Task details: Below are some records. How many of their lines contain the string "amorphous"? Give the number only.
(Beginning of Records for this exercise)
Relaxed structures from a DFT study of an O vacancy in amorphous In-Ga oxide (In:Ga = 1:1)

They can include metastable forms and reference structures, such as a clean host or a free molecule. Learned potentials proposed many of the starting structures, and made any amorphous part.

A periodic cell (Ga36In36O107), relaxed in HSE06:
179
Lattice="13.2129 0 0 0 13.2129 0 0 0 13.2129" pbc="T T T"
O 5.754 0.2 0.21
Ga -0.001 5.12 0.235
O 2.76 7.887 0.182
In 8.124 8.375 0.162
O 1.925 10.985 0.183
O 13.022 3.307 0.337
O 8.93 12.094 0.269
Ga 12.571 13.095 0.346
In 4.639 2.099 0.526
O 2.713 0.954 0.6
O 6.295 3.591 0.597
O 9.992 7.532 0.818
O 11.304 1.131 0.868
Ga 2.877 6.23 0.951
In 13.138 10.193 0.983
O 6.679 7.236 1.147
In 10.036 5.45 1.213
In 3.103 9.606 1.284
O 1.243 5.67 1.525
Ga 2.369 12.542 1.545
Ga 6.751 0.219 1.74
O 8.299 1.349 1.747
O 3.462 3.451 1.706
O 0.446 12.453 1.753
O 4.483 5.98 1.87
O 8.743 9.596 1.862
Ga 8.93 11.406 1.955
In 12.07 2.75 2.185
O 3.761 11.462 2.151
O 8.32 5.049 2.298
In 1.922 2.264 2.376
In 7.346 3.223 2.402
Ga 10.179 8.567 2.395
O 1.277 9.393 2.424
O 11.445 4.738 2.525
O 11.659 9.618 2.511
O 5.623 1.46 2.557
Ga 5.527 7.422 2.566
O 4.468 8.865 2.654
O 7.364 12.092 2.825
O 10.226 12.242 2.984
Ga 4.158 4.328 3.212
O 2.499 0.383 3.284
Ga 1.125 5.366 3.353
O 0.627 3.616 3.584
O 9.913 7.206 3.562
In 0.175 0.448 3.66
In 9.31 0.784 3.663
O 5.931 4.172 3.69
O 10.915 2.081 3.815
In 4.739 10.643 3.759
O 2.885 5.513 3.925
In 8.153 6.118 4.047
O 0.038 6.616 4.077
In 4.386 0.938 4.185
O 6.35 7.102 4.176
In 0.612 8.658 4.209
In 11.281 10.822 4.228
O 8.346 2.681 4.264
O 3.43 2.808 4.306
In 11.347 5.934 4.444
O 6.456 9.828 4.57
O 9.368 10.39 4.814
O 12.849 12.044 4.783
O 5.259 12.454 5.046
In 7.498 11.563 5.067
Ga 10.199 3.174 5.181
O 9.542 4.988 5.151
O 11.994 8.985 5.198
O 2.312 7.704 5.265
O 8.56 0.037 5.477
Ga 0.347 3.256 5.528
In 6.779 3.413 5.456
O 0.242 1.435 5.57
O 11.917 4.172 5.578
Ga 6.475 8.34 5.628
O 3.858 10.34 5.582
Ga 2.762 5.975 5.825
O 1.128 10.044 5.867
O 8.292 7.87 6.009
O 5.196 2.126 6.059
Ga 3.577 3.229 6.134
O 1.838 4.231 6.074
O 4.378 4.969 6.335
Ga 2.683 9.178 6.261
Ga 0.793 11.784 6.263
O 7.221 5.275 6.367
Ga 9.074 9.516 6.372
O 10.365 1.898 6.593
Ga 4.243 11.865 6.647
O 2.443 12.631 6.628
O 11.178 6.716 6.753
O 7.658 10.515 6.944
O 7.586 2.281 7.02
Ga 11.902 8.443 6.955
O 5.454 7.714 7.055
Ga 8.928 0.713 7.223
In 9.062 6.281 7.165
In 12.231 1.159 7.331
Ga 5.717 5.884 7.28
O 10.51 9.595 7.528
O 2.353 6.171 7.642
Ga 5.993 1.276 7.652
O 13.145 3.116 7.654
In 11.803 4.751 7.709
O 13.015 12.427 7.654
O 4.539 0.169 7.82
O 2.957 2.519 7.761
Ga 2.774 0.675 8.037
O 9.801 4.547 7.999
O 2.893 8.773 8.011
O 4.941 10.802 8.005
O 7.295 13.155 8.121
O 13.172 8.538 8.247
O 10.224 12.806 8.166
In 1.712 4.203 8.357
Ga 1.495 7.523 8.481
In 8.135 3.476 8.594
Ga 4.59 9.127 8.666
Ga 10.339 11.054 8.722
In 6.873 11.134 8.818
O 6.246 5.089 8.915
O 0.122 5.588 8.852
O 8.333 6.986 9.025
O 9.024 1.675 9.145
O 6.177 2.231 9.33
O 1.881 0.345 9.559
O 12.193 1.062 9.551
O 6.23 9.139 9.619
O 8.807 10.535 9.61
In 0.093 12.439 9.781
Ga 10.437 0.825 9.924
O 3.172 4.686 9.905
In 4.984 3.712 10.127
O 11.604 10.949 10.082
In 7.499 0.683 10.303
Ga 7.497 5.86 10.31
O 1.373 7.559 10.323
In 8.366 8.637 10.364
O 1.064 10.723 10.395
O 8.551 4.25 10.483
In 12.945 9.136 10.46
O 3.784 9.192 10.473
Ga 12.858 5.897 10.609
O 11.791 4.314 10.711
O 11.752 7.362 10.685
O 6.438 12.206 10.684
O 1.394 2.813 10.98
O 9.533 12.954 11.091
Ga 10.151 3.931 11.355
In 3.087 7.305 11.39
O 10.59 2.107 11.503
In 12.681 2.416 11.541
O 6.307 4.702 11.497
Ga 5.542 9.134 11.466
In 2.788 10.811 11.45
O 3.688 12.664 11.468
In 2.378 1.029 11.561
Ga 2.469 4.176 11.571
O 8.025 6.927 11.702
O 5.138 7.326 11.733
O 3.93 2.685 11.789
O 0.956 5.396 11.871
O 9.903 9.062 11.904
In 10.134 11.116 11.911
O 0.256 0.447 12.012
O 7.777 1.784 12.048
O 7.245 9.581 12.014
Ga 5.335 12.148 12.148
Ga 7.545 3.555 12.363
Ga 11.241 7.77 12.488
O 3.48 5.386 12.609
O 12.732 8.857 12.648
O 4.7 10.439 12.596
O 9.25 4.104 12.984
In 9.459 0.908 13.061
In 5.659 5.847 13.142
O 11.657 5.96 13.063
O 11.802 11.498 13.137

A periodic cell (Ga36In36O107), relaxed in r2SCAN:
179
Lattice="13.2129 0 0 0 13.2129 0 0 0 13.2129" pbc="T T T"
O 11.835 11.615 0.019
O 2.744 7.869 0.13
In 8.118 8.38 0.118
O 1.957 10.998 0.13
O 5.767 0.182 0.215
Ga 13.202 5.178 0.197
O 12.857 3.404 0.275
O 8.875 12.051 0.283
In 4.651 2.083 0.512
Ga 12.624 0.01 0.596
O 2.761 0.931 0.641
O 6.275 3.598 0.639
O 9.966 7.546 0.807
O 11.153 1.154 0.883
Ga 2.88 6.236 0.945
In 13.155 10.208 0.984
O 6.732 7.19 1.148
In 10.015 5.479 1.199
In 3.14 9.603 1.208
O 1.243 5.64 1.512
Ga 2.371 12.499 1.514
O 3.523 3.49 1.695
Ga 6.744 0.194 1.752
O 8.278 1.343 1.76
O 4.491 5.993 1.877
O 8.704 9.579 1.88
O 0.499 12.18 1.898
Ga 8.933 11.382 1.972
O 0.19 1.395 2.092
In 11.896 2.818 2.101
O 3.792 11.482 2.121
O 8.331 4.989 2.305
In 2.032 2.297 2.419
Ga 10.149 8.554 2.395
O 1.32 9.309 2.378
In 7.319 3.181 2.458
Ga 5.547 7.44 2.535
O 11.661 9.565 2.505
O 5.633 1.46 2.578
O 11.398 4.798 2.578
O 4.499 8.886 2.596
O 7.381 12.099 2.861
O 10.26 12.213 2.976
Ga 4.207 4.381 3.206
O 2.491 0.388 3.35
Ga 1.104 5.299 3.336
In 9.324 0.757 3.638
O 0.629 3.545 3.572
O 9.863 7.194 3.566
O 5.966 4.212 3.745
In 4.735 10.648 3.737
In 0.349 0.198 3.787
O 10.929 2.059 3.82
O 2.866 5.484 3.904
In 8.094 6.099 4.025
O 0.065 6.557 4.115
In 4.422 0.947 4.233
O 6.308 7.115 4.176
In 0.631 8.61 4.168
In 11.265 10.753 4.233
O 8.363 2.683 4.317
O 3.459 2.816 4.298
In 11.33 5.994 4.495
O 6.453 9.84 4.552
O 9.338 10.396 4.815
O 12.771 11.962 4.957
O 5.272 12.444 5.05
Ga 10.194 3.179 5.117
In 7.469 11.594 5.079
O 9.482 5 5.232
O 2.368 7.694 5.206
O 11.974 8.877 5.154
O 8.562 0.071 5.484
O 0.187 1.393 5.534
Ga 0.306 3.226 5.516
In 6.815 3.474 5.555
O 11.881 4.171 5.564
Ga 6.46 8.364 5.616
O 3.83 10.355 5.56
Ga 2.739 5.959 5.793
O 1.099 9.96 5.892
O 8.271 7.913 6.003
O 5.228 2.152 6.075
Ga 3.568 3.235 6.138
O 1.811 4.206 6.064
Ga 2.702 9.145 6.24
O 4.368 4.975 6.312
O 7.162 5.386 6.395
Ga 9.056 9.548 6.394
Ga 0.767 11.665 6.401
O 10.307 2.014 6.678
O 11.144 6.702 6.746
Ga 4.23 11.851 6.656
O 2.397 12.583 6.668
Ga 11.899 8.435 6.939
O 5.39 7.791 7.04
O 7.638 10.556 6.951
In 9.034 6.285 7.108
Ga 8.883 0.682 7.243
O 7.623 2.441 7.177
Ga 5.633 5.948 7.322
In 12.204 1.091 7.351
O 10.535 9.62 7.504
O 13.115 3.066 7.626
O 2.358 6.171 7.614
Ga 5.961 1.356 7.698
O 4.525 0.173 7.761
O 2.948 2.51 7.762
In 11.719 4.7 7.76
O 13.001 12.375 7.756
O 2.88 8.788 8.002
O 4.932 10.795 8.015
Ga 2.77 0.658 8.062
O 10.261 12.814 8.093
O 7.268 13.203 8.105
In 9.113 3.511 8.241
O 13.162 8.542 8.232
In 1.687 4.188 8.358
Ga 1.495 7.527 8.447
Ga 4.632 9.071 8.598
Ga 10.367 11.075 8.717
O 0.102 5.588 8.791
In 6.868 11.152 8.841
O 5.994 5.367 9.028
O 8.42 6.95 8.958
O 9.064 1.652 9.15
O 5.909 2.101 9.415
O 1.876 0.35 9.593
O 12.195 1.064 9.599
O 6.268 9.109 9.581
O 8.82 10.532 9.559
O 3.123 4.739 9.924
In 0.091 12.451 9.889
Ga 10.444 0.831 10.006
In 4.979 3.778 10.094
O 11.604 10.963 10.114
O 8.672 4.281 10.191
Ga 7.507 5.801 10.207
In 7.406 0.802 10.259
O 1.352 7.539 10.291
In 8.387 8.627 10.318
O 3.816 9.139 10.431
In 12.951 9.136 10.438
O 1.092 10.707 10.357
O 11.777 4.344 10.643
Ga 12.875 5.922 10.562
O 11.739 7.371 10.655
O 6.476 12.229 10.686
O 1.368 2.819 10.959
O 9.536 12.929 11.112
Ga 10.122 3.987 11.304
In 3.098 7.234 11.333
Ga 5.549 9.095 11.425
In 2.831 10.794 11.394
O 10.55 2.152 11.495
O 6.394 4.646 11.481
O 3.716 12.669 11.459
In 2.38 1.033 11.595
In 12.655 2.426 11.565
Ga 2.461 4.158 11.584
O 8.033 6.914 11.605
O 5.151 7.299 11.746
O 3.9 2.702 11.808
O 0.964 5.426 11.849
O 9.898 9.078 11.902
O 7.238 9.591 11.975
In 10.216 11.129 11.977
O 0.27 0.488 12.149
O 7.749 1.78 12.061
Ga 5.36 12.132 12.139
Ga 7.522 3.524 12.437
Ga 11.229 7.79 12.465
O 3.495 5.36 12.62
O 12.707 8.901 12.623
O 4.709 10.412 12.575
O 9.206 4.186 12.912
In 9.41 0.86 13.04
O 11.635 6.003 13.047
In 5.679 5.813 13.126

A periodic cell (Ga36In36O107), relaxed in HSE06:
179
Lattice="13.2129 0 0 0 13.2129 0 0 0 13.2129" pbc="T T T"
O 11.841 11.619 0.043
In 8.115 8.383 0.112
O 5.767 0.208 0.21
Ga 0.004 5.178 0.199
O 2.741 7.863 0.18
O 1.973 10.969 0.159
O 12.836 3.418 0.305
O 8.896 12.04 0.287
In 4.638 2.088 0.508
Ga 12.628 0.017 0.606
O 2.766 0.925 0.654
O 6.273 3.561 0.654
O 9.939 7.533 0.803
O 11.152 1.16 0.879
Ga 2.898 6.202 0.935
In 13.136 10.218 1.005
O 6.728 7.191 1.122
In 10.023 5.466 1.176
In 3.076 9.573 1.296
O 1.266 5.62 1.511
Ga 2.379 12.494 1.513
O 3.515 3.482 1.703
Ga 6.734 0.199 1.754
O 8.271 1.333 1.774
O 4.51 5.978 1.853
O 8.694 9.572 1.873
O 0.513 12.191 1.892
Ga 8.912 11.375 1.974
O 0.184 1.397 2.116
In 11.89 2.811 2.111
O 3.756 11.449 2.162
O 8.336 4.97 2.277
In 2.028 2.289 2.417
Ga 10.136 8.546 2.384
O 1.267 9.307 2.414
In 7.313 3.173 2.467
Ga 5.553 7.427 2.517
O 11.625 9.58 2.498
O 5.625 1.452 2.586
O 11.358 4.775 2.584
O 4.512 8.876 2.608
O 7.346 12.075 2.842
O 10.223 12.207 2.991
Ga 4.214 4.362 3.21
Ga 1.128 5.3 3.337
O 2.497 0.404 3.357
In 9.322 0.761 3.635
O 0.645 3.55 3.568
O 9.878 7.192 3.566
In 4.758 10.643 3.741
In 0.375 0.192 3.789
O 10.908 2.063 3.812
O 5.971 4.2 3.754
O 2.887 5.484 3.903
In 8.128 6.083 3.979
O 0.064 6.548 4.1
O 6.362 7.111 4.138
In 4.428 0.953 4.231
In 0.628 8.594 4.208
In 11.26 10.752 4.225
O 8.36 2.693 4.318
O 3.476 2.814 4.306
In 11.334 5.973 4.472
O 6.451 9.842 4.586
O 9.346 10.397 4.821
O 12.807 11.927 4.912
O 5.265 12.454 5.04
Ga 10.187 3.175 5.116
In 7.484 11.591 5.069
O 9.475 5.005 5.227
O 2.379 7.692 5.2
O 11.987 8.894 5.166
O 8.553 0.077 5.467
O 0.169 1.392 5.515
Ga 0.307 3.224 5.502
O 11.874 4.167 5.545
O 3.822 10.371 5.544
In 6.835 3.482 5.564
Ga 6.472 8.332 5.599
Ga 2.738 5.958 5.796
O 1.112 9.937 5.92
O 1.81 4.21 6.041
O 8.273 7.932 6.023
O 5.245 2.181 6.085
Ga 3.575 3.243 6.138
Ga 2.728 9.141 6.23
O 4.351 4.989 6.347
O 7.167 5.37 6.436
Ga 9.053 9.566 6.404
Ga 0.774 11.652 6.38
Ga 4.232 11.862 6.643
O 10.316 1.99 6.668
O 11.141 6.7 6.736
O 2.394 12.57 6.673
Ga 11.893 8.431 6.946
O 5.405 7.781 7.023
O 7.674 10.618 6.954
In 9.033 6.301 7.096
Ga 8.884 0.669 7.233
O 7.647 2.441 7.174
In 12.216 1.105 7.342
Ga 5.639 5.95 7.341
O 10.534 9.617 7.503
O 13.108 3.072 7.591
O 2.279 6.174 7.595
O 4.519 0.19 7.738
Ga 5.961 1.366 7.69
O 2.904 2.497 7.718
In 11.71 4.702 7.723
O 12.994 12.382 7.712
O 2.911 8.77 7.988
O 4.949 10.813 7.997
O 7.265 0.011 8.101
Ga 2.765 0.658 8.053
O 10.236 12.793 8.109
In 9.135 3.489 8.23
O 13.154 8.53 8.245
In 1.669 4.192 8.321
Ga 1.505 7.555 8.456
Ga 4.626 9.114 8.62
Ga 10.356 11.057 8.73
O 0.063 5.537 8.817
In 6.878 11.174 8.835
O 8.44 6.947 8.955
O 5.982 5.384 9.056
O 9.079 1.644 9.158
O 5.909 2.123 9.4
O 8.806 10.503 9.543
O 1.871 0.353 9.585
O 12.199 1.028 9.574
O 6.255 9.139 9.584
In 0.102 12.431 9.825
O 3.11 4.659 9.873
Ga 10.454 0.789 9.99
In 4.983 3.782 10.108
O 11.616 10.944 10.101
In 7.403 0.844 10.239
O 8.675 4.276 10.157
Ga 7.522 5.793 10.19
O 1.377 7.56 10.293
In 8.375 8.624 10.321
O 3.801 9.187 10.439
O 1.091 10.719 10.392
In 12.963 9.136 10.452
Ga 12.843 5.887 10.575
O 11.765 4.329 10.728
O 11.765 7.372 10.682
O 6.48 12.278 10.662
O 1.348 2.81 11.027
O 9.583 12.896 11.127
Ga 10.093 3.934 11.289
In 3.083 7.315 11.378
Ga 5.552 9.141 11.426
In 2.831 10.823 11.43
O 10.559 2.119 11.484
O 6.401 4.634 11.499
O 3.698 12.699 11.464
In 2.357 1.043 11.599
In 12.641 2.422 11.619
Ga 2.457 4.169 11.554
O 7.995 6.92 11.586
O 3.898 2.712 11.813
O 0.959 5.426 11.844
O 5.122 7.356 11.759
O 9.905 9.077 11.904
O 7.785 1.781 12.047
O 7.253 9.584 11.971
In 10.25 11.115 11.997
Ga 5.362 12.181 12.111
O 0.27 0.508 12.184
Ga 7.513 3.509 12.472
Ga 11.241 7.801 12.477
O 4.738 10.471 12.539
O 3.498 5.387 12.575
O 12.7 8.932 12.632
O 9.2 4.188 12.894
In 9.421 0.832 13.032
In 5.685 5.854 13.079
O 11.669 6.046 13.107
(End of Records for this exercise)
Exercise solution: 2